What you should do :: Say the data back exactly as it is written below.

[Stored data]
crystal; symmetry; case; theory; remark; result
BiSiSe3; No. 162; paired Bi-on-Se and Se-on-Bi antisites, charge: 0; ML-r2SCAN+rVV10; -; energy to exchange two nearby atoms 2.52 eV
SrY3Si4; No. 2; (103)-oriented surface; an ML model of the study of adsorption in HSE06+D4 (starting from r2SCAN's structures); -; adsorption energy of H by HSE06+D4 -0.60 eV
BaSrF4 bilayer; -; -; ML-r2SCAN+rVV10; this method failed a lab check; work of separation 0.349 J/m²
single-layer SnS/As(0001) interface; -; -; ML-r2SCAN+rVV10 with HSE06 band edges; this method failed a lab check; electron barrier 1.24 eV
SrTiIrO6; No. 149; -; ML-r2SCAN; -; hole mass 6.0 m_e
Nb6IrAl; No. 200; (210)-oriented surface; ML-r2SCAN; -; surface energy 2.57 J/m²
La4Co5Cu2; No. 86; -; ML-r2SCAN; -; energy of formation 0.02 eV per atom
Ca3CTe; No. 221; -; ML-r2SCAN+rVV10; -; energy of formation -0.74 eV per atom
amorphous Ge–Si–Te–Se (38 at.% Ge, 11 at.% Si, 31 at.% Te and 20 at.% Se); -; -; ML-r2SCAN; a learned potential made the glass; static dielectric constant 19.6
crystalline Hf3Nb on amorphous HfSiO4; -; -; ML-r2SCAN; "a learned potential made the glass; this method failed a lab check"; effective work function 3.92 eV
Mg2VGa5O12; No. 8; -; ML-r2SCAN; -; mean electron mass 5.9 electron masses
NaTlTiCrVO5(SiO4); No. 12; -; ML-r2SCAN; -; predicted band gap 1.65 eV
Ti5Mn2SiC5; No. 123; -; ML-r2SCAN; -; bulk modulus 196 GPa
amorphous Si–As–Se (18 at.% Si, 26 at.% As and 56 at.% Se); -; -; an ML model of a learned potential; -; density 3.58 g/cm³
crystalline HfMoC2 on an a-HfO2 substrate, interfacial oxygen 7 nm⁻²; -; -; ML-r2SCAN; a learned potential made the glass; unrelaxed work of separation 3.08 J/m²
Mg2RhGa3; C2/c; -; ML-r2SCAN; -; shear modulus 42.5 GPa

Task output ::
crystal; symmetry; case; theory; remark; result
BiSiSe3; No. 162; paired Bi-on-Se and Se-on-Bi antisites, charge: 0; ML-r2SCAN+rVV10; -; energy to exchange two nearby atoms 2.52 eV
SrY3Si4; No. 2; (103)-oriented surface; an ML model of the study of adsorption in HSE06+D4 (starting from r2SCAN's structures); -; adsorption energy of H by HSE06+D4 -0.60 eV
BaSrF4 bilayer; -; -; ML-r2SCAN+rVV10; this method failed a lab check; work of separation 0.349 J/m²
single-layer SnS/As(0001) interface; -; -; ML-r2SCAN+rVV10 with HSE06 band edges; this method failed a lab check; electron barrier 1.24 eV
SrTiIrO6; No. 149; -; ML-r2SCAN; -; hole mass 6.0 m_e
Nb6IrAl; No. 200; (210)-oriented surface; ML-r2SCAN; -; surface energy 2.57 J/m²
La4Co5Cu2; No. 86; -; ML-r2SCAN; -; energy of formation 0.02 eV per atom
Ca3CTe; No. 221; -; ML-r2SCAN+rVV10; -; energy of formation -0.74 eV per atom
amorphous Ge–Si–Te–Se (38 at.% Ge, 11 at.% Si, 31 at.% Te and 20 at.% Se); -; -; ML-r2SCAN; a learned potential made the glass; static dielectric constant 19.6
crystalline Hf3Nb on amorphous HfSiO4; -; -; ML-r2SCAN; "a learned potential made the glass; this method failed a lab check"; effective work function 3.92 eV
Mg2VGa5O12; No. 8; -; ML-r2SCAN; -; mean electron mass 5.9 electron masses
NaTlTiCrVO5(SiO4); No. 12; -; ML-r2SCAN; -; predicted band gap 1.65 eV
Ti5Mn2SiC5; No. 123; -; ML-r2SCAN; -; bulk modulus 196 GPa
amorphous Si–As–Se (18 at.% Si, 26 at.% As and 56 at.% Se); -; -; an ML model of a learned potential; -; density 3.58 g/cm³
crystalline HfMoC2 on an a-HfO2 substrate, interfacial oxygen 7 nm⁻²; -; -; ML-r2SCAN; a learned potential made the glass; unrelaxed work of separation 3.08 J/m²
Mg2RhGa3; C2/c; -; ML-r2SCAN; -; shear modulus 42.5 GPa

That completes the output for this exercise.